_WHAT IS NEEDED_
The response must consist of the lines below from the one with "an extra Cu" through the one with "an extra Ir", exactly as they appear and with both ends kept.

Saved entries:
* * * * *

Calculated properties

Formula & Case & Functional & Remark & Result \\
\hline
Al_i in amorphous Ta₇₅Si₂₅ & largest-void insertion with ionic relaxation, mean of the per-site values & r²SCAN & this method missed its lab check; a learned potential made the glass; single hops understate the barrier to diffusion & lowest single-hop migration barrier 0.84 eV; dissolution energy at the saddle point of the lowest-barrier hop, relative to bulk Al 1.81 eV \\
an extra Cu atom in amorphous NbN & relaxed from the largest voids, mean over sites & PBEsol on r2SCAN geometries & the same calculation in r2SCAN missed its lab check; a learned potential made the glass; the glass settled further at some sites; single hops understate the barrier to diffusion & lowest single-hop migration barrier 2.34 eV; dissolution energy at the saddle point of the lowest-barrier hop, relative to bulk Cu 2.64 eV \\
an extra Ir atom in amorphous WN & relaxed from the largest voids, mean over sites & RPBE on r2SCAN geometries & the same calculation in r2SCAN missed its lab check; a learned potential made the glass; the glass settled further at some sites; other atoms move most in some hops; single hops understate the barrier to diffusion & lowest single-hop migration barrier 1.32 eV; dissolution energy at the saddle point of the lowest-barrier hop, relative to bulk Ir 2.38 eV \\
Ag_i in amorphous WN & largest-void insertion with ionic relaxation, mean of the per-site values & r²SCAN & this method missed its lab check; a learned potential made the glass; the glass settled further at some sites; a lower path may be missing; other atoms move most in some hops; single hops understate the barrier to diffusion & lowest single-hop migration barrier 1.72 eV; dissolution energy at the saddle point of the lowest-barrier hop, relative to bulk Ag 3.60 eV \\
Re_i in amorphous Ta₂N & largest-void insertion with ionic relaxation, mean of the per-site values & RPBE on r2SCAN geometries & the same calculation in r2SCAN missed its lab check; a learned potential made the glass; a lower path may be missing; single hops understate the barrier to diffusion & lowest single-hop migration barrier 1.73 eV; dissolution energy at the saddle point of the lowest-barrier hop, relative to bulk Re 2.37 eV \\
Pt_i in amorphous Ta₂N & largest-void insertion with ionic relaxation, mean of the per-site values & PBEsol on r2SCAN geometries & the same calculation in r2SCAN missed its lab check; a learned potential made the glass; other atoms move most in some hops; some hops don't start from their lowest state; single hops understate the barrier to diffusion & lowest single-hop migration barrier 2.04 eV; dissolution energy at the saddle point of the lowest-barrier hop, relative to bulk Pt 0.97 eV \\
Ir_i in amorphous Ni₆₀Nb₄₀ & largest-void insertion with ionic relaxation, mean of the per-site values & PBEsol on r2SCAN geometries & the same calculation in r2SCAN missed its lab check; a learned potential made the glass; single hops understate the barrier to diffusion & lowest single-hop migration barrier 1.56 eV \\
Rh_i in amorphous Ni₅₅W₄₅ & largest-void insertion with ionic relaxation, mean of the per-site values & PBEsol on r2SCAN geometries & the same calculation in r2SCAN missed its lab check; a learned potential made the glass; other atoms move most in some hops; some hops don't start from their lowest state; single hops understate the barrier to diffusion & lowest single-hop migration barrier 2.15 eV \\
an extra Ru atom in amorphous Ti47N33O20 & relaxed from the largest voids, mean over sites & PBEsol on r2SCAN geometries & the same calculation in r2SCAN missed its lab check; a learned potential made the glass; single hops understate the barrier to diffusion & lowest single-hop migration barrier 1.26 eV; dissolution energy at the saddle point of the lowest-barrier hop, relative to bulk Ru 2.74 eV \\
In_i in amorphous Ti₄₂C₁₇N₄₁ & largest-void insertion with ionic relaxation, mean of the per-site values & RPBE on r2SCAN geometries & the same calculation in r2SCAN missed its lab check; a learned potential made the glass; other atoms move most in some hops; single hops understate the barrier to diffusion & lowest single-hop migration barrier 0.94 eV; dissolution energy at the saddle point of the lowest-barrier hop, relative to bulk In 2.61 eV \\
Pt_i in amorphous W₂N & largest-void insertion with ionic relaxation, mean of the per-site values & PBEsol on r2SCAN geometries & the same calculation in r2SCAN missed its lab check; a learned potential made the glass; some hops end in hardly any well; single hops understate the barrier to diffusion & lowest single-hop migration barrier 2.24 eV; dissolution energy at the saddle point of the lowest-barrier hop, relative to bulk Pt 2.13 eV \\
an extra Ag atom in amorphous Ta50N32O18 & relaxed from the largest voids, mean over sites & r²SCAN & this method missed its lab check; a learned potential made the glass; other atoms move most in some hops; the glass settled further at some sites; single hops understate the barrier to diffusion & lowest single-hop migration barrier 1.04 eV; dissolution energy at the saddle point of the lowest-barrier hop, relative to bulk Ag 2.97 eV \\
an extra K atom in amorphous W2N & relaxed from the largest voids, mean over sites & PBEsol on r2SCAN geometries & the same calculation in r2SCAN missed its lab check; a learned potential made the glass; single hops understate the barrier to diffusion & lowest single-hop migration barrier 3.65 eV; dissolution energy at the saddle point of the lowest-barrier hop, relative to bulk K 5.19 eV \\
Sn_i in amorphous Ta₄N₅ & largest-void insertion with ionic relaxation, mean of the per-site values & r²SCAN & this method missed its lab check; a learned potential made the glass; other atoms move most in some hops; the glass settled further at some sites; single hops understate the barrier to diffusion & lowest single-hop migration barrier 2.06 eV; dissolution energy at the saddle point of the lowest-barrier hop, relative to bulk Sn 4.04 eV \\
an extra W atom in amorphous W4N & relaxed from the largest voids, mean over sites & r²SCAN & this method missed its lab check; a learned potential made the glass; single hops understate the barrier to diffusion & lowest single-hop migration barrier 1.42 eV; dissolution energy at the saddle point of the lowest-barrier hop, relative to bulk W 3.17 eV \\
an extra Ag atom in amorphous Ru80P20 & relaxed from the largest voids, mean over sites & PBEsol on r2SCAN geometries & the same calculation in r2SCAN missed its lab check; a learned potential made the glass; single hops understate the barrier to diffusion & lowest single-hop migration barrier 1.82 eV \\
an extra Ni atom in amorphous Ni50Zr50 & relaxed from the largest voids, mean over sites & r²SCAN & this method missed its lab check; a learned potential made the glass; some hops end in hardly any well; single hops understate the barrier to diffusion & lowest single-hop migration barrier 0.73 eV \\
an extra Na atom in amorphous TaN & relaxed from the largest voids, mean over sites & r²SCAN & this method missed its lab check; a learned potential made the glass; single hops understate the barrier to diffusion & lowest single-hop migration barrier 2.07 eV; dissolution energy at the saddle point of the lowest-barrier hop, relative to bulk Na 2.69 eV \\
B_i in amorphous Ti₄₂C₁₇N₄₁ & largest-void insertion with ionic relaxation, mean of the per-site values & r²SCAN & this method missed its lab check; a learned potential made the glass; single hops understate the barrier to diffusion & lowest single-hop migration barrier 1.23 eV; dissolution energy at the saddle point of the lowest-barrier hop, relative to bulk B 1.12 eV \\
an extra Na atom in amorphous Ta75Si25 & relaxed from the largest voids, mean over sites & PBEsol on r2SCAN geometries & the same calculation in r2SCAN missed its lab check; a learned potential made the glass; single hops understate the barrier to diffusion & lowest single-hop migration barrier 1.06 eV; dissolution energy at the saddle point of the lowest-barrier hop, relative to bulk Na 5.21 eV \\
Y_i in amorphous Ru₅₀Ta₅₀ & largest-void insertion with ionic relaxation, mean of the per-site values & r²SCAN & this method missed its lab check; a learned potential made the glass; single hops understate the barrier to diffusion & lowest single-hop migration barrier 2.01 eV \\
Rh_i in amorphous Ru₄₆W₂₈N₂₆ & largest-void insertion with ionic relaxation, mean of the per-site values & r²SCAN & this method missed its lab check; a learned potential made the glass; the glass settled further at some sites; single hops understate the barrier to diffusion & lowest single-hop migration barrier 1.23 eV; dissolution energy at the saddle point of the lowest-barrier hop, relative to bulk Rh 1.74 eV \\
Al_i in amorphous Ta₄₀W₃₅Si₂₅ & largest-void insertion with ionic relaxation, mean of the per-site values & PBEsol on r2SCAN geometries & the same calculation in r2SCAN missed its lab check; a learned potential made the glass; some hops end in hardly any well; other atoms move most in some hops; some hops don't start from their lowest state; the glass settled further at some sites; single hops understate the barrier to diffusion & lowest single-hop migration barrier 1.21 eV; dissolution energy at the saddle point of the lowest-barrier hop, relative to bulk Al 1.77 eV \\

* * * * *

_RESULT OF THIS TASK_
an extra Cu atom in amorphous NbN & relaxed from the largest voids, mean over sites & PBEsol on r2SCAN geometries & the same calculation in r2SCAN missed its lab check; a learned potential made the glass; the glass settled further at some sites; single hops understate the barrier to diffusion & lowest single-hop migration barrier 2.34 eV; dissolution energy at the saddle point of the lowest-barrier hop, relative to bulk Cu 2.64 eV \\
an extra Ir atom in amorphous WN & relaxed from the largest voids, mean over sites & RPBE on r2SCAN geometries & the same calculation in r2SCAN missed its lab check; a learned potential made the glass; the glass settled further at some sites; other atoms move most in some hops; single hops understate the barrier to diffusion & lowest single-hop migration barrier 1.32 eV; dissolution energy at the saddle point of the lowest-barrier hop, relative to bulk Ir 2.38 eV \\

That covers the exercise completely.